Below are entries. Copy exactly the lines running from the line that holds "Co-Au-Al compound Co₂AuAl" to the line that holds "P4/mmm TiAlN2(001) [rock", with both ends included.

*** Opening The input ***

Estimates, from a fitted model

# ML-estimated melting point [kelvins]; ML-estimated bulk modulus [gigapascals]; ML-estimated formation enthalpy [eV/atom]; ML-estimated Debye temperature [K]; ML-estimated volume per atom [Å³]
Li₂HfHgS₄: 1231 42.1 -1.25 210 21.7
CaSn₅: 728 45.7 -0.32 190 27.1
LaSBr: 1506 48.1 -2.46 220 28.2
Cs₁.₇₁Li₀.₂₉: 302 2.27 -0.02 46 96.4
Sr₀.₉₆Y₀.₀₄Ga₂: 1307 46.9 -0.47 280 25.7
Li₂Mn₃S₄: 1436 47.7 -1.19 320 19.05
Br₃Eu: 879 23.8 -2.03 150 30.1
FePb₂S₄: 1025 33.8 -0.47 190 23.6
Cs₉Al₃Sb₂Cl₄F₂₄: 834 18.9 -3.01 190 20.6
Ca₂GaGeN: 1364 65 -0.78 380 20.2
Rb3NdF6: 1257 31.3 -3.50 220 21.4
TaAuO4: 1452 109 -1.81 300 12.77
PtSnS: 1493 144 -0.67 310 19.06
AlCo2: 1591 166 -0.32 470 11.69
RuSi₂: 1839 199 -0.50 600 13.81
Co₃In₂Se₂: 1150 85 -0.28 280 17.02
I2O7: 465 28.2 -0.14 270 14.39
BiPSe₃ (#14): 823 32.0 -0.22 170 26.6
YPd: 1695 92 -0.86 240 21.6
KCu₂Br₃: 614 17.0 -1.03 140 27.2
MnSiIr: 1695 169 -0.58 350 14.01
Hf₅Bi₃: 1873 99 -0.41 180 23.2
KSiSeN: 1008 33.8 -1.09 260 21.5
MoC: 2913 351 -0.19 760 10.25
K₃GaP₂: 997 22.6 -0.57 230 30.2
Sr2F5: 1173 70 -3.76 350 14.68
Sb6S14Pb5 (P21/m): 920 31.8 -0.38 190 25.1
B₈Te: 2297 143 -0.15 830 9.91
LaSmO₃: 2512 136 -3.78 390 15.78
Pr₂Mg₄W₂O₁₁: 1920 149 -2.93 470 11.64
ZnSe₆O₁₃: 685 33.8 -0.94 270 14.18
Ni3Pb2O2: 1114 75 -0.64 200 14.86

{"compound": "Re in Cu at 700 K", "method": "ML-r²SCAN", "free energy of segregation to grain boundaries [eV]": -0.26}
{"compound": "As in Pt at 750 K", "method": "ML-r²SCAN", "free energy of segregation to grain boundaries [eV]": -0.68}
{"compound": "germanium in copper at 550 K", "method": "ML-r²SCAN", "free energy of segregation to grain boundaries [eV]": -0.39}
{"compound": "tin in aluminum at 500 K", "method": "ML-r²SCAN", "free energy of segregation to grain boundaries [eV]": -0.67}
{"compound": "Pd in Au at 800 K", "method": "ML-r²SCAN", "free energy of segregation to grain boundaries [eV]": -0.06}
{"compound": "rhenium in aluminum at 650 K", "method": "ML-r²SCAN", "free energy of segregation to grain boundaries [eV]": -0.29}
{"compound": "O in Ru at 650 K", "method": "ML-r²SCAN", "free energy of segregation to grain boundaries [eV]": -1.45}
{"compound": "technetium in aluminum at 400 K", "method": "ML-r²SCAN", "free energy of segregation to grain boundaries [eV]": -0.29}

Neural-network predictions for real and hypothetical materials:

Ce₃OsSi₆Ta₁₅ (102) in F222 by ML-r²SCAN -> surface energy γ 2.3 J m-2
Ge₂NaO₆V in C2/c by ML-r²SCAN (remark: without LO-TO splitting) -> top zone-centre optical mode 892 cm-1
potassium zirconium oxide (K₄Zr₅O₁₂) in P3̄m1 by ML-r²SCAN -> modulus of rigidity 62 GPa
amorphous Ni47Al45Si8 by ML-r²SCAN (remark: a learned potential made the glass; the modulus is about 15% above a fully relaxed glass's) -> Young's modulus E 141 GPa
CaSiSnO5 in Pna21 by ML-r²SCAN -> ion-clamped dielectric constant 3.2
AcLaO₂Te (130) in Pmmn by ML-r²SCAN+rVV10 -> ionization energy 3.7 eV
magnesium iridium fluoride (MgIrF₆) in R3̄, (101̄1) face, from the bulk band edges by ML-HSE06 -> ionization energy 9.0 eV
barium lead tin oxide (Ba₃PbSn₁₂O₁₆) in P6̄ by ML-r²SCANh -> estimated Eg 2.6 eV
Mg-Ag-Be compound Mg₂Ag₃Be in P4₃32, (110) face by ML-r²SCAN -> WF 4.0 eV
francium cerium titanium oxide (Fr₂Ce₂Ti₃O₁₀) in Cmce, (010) face by ML-r²SCAN -> surface energy γ 0.1 J m-2
amorphous Si₁₇As₉Te₅₃S₂₁ (at.%) by ML-r²SCAN+rVV10 (remark: a learned potential made the glass) -> volumetric mass density 4.3 g/cm^3
amorphous SiO₂/HfO₂ interface with 3.6×10¹⁴ cations per cm² (50% Nb, 50% La) added as an oxide layer by ML-r²SCAN (remark: a learned potential made the glass; this method failed a lab check; the HfO2 is largely crystalline) -> Vt shift -0.37 V
Hf-Sc-Ga compound HfSc₂Ga₅ in I4/mmm by ML-r²SCAN, from the Fermi surface -> average unscreened plasma frequency 4.7 eV
Co-Au-Al compound Co₂AuAl in Fm3̄m by ML-r²SCAN (remark: without LO-TO splitting) -> top zone-centre optical mode 290 cm-1
potassium cadmium iodide (K₄CdI₆) in P4/mnc by ML-HSE06 -> ion-clamped dielectric constant 3.3
Cu₃Au(111)/Pd₂Si(112̄1) interface by ML-r²SCAN+rVV10 (remark: this method failed a lab check) -> work of separation 2.8 J m-2
amorphous SiO₂–MgO–TiO₂ (60 mol% SiO₂, 34 mol% MgO, 6 mol% TiO₂) by ML-r²SCAN (remark: a learned potential made the glass) -> estimated energy gap including band tails 3.3 eV
Al-Ir-Pd-Sn compound Al₄IrPd₂Sn in R3̄m by ML-r²SCAN -> modulus of rigidity 45 GPa
lanthanum iron silicide (LaFeSi) in P6̄m2, La_Si–Si_La double antisite, charge: 0 by ML-r²SCAN -> ΔE for site exchange of a nearby atom pair 3.9 eV
amorphous Al75Ca14Si11 oxide by ML-r²SCAN+rVV10 (remark: a learned potential made the glass) -> Young's modulus E 121 GPa
Ir₃Nb–Al₂O₃ interface, with 2 O/nm² at the interface by ML-r²SCAN (remark: a learned potential made the glass; this method failed a lab check) -> effective work function 4.9 eV
amorphous W₆As₈Se₈₆ (at.%) by ML-r²SCAN (remark: a learned potential made the glass) -> total dielectric constant (electronic + ionic) 9
tetragonal ZrO₂(001)/rhombohedral LaCuO₃(011̄2) interface by ML-r²SCAN+rVV10 (remark: this method failed a lab check) -> work of separation 2.1 J m-2
AlHS₂ in Pnma by ML-r²SCAN -> static dielectric constant ε0 9
strontium manganese phosphide (Sr₅Mn₁₄P₁₀) in Fmmm, (012) face by ML-r²SCAN -> surface energy γ 1.0 J m-2
aluminum germanide (Al₅Ge) in Cmmm by ML-r²SCAN -> plasma frequency ωp 9.9 eV
monolayer arsenene on a TiC(100) electrode by ML-r²SCAN+rVV10 -> unrelaxed W_sep 0.6 J m-2
B₁₄ClH₁₅N₂ in P2₁ by ML-r²SCAN+rVV10 -> average electron effective mass 7 m_e
V-Au compound VAu in P4₂nm, single Au ↔ V site swap, charge: 0 by ML-r²SCAN -> ΔE for site exchange of a nearby atom pair 1.1 eV
P4/mmm TiAlN2(001) [rock salt (100)] on Pnma ScAlO3(110) by ML-r²SCAN+rVV10 with HSE06 band edges (remark: this method failed a lab check) -> n-type Schottky barrier height 1.7 eV
a-SiO₂/a-HfO₂ (oxide layer: 50% Lu + 50% In) by ML-r²SCAN (remark: a learned potential made the glass; this method failed a lab check; the HfO2 is largely crystalline) -> Vt shift -0.17 V
barium gallium nitride (Ba₆GaN₅) in P6₃/mcm by ML-r²SCAN+rVV10 -> modulus of rigidity 18 GPa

*** Closing The input ***

Final answer:
Co-Au-Al compound Co₂AuAl in Fm3̄m by ML-r²SCAN (remark: without LO-TO splitting) -> top zone-centre optical mode 290 cm-1
potassium cadmium iodide (K₄CdI₆) in P4/mnc by ML-HSE06 -> ion-clamped dielectric constant 3.3
Cu₃Au(111)/Pd₂Si(112̄1) interface by ML-r²SCAN+rVV10 (remark: this method failed a lab check) -> work of separation 2.8 J m-2
amorphous SiO₂–MgO–TiO₂ (60 mol% SiO₂, 34 mol% MgO, 6 mol% TiO₂) by ML-r²SCAN (remark: a learned potential made the glass) -> estimated energy gap including band tails 3.3 eV
Al-Ir-Pd-Sn compound Al₄IrPd₂Sn in R3̄m by ML-r²SCAN -> modulus of rigidity 45 GPa
lanthanum iron silicide (LaFeSi) in P6̄m2, La_Si–Si_La double antisite, charge: 0 by ML-r²SCAN -> ΔE for site exchange of a nearby atom pair 3.9 eV
amorphous Al75Ca14Si11 oxide by ML-r²SCAN+rVV10 (remark: a learned potential made the glass) -> Young's modulus E 121 GPa
Ir₃Nb–Al₂O₃ interface, with 2 O/nm² at the interface by ML-r²SCAN (remark: a learned potential made the glass; this method failed a lab check) -> effective work function 4.9 eV
amorphous W₆As₈Se₈₆ (at.%) by ML-r²SCAN (remark: a learned potential made the glass) -> total dielectric constant (electronic + ionic) 9
tetragonal ZrO₂(001)/rhombohedral LaCuO₃(011̄2) interface by ML-r²SCAN+rVV10 (remark: this method failed a lab check) -> work of separation 2.1 J m-2
AlHS₂ in Pnma by ML-r²SCAN -> static dielectric constant ε0 9
strontium manganese phosphide (Sr₅Mn₁₄P₁₀) in Fmmm, (012) face by ML-r²SCAN -> surface energy γ 1.0 J m-2
aluminum germanide (Al₅Ge) in Cmmm by ML-r²SCAN -> plasma frequency ωp 9.9 eV
monolayer arsenene on a TiC(100) electrode by ML-r²SCAN+rVV10 -> unrelaxed W_sep 0.6 J m-2
B₁₄ClH₁₅N₂ in P2₁ by ML-r²SCAN+rVV10 -> average electron effective mass 7 m_e
V-Au compound VAu in P4₂nm, single Au ↔ V site swap, charge: 0 by ML-r²SCAN -> ΔE for site exchange of a nearby atom pair 1.1 eV
P4/mmm TiAlN2(001) [rock salt (100)] on Pnma ScAlO3(110) by ML-r²SCAN+rVV10 with HSE06 band edges (remark: this method failed a lab check) -> n-type Schottky barrier height 1.7 eV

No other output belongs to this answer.